== Prompt ==
Everything from the first line of the material below through the line containing "Ge -4.499 -3.939 11.755" must be retyped exactly, and nothing past it.

== Data supplied ==
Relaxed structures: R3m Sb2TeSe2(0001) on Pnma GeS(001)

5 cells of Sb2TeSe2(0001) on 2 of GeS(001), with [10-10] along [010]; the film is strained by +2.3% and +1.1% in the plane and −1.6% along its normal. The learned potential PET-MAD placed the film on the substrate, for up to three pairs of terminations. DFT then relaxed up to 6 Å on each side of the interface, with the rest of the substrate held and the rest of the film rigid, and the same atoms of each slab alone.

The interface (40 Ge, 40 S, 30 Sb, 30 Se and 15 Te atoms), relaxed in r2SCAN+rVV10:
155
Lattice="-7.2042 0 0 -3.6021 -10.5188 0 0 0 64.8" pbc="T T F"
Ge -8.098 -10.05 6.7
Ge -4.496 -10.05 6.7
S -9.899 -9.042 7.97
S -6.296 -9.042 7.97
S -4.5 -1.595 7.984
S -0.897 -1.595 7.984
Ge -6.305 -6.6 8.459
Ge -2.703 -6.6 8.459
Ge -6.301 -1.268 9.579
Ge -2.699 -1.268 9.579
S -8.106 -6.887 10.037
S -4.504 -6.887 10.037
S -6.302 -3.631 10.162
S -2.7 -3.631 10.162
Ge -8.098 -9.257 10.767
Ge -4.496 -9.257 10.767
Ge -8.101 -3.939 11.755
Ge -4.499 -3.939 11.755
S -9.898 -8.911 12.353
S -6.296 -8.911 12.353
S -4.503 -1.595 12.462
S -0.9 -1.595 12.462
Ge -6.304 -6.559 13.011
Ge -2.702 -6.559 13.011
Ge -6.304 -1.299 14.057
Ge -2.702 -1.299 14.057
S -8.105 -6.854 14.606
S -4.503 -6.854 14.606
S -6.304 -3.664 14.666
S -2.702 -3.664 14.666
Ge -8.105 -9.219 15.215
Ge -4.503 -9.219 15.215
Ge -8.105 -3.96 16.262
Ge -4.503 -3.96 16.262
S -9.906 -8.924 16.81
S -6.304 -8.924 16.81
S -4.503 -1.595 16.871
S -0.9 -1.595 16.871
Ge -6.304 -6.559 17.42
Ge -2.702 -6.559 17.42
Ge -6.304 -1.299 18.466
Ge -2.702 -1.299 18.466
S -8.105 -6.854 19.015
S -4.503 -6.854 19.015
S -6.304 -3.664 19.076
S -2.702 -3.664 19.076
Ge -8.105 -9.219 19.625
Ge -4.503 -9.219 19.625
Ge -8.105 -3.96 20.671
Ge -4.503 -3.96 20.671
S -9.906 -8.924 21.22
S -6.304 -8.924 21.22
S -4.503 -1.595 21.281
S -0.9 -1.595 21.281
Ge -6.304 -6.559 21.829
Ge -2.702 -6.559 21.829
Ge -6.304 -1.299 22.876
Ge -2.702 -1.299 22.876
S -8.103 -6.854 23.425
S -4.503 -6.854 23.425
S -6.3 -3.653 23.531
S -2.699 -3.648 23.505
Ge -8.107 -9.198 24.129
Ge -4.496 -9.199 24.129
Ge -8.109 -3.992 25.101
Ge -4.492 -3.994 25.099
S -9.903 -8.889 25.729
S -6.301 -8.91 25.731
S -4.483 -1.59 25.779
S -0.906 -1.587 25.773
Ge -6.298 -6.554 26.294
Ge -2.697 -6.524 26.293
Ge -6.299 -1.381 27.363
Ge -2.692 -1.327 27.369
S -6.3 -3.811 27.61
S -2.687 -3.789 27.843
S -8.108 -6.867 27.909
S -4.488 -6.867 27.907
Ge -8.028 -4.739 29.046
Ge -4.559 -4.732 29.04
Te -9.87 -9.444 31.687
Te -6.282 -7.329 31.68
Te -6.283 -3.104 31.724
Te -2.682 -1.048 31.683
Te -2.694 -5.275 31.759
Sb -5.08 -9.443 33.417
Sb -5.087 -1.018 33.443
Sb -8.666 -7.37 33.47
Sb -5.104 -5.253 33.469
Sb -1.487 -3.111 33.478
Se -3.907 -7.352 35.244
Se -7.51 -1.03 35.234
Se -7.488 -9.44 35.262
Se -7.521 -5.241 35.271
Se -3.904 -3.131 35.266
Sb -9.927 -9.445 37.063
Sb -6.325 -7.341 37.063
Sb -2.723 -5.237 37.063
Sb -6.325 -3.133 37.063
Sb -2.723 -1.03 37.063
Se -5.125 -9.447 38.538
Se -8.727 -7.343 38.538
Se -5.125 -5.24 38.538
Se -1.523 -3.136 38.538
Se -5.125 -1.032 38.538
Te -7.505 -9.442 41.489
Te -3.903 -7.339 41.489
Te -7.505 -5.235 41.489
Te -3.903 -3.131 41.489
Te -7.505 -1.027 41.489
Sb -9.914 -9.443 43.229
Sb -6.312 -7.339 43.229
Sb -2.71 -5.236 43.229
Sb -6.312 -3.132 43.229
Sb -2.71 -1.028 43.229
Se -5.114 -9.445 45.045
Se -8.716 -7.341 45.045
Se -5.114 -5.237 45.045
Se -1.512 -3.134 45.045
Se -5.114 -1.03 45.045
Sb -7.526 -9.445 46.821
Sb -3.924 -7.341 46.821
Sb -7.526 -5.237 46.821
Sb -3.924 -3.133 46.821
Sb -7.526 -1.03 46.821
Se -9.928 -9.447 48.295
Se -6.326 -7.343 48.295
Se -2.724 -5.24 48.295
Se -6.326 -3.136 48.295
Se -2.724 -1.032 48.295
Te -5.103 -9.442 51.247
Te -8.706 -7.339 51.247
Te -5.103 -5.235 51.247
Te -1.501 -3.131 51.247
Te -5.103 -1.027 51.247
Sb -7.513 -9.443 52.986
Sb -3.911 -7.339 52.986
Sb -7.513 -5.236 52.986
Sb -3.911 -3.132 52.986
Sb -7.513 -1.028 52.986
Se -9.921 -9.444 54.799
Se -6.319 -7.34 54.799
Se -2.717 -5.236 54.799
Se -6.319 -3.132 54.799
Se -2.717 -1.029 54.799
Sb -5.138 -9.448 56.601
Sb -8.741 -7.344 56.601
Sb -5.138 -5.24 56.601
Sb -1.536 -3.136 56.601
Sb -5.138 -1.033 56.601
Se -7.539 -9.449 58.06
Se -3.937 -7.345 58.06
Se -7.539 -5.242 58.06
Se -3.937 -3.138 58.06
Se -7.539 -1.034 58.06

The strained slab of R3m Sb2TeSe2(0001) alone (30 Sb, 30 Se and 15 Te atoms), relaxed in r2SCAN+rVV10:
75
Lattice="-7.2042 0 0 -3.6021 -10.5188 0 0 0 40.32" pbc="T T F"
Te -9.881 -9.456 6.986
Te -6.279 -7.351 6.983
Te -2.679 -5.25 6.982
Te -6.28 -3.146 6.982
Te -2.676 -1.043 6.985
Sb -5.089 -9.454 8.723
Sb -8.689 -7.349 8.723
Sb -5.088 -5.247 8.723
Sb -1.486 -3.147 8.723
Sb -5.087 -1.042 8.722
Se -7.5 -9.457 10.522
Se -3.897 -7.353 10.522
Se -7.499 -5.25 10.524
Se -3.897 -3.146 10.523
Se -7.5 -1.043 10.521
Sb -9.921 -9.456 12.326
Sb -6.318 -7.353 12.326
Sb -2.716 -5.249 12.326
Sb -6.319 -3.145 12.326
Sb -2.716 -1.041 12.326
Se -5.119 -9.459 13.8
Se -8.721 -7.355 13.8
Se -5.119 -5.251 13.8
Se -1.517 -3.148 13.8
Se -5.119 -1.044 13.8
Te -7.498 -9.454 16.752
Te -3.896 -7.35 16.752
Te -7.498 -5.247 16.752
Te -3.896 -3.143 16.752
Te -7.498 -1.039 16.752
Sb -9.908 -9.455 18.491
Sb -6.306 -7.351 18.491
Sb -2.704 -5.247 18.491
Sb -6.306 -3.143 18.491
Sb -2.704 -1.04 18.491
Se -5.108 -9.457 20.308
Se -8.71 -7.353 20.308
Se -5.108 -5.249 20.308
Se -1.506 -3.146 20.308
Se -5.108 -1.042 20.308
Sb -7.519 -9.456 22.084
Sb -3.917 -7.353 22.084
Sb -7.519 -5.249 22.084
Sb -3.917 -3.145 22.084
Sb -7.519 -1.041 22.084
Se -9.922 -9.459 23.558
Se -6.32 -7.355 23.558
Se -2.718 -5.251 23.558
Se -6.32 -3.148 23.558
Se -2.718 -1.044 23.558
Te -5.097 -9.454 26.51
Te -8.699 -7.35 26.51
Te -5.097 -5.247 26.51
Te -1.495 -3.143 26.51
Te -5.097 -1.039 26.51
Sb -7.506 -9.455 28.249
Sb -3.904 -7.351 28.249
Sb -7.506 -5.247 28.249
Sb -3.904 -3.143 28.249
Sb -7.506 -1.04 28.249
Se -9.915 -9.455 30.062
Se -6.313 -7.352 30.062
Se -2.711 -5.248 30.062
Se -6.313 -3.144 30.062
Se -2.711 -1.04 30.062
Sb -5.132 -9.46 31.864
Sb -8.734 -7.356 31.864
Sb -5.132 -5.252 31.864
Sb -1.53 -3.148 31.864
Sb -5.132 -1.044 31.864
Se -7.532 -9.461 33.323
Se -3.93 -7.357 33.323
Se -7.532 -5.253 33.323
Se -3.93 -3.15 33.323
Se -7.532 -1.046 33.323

== Your solution ==
Relaxed structures: R3m Sb2TeSe2(0001) on Pnma GeS(001)

5 cells of Sb2TeSe2(0001) on 2 of GeS(001), with [10-10] along [010]; the film is strained by +2.3% and +1.1% in the plane and −1.6% along its normal. The learned potential PET-MAD placed the film on the substrate, for up to three pairs of terminations. DFT then relaxed up to 6 Å on each side of the interface, with the rest of the substrate held and the rest of the film rigid, and the same atoms of each slab alone.

The interface (40 Ge, 40 S, 30 Sb, 30 Se and 15 Te atoms), relaxed in r2SCAN+rVV10:
155
Lattice="-7.2042 0 0 -3.6021 -10.5188 0 0 0 64.8" pbc="T T F"
Ge -8.098 -10.05 6.7
Ge -4.496 -10.05 6.7
S -9.899 -9.042 7.97
S -6.296 -9.042 7.97
S -4.5 -1.595 7.984
S -0.897 -1.595 7.984
Ge -6.305 -6.6 8.459
Ge -2.703 -6.6 8.459
Ge -6.301 -1.268 9.579
Ge -2.699 -1.268 9.579
S -8.106 -6.887 10.037
S -4.504 -6.887 10.037
S -6.302 -3.631 10.162
S -2.7 -3.631 10.162
Ge -8.098 -9.257 10.767
Ge -4.496 -9.257 10.767
Ge -8.101 -3.939 11.755
Ge -4.499 -3.939 11.755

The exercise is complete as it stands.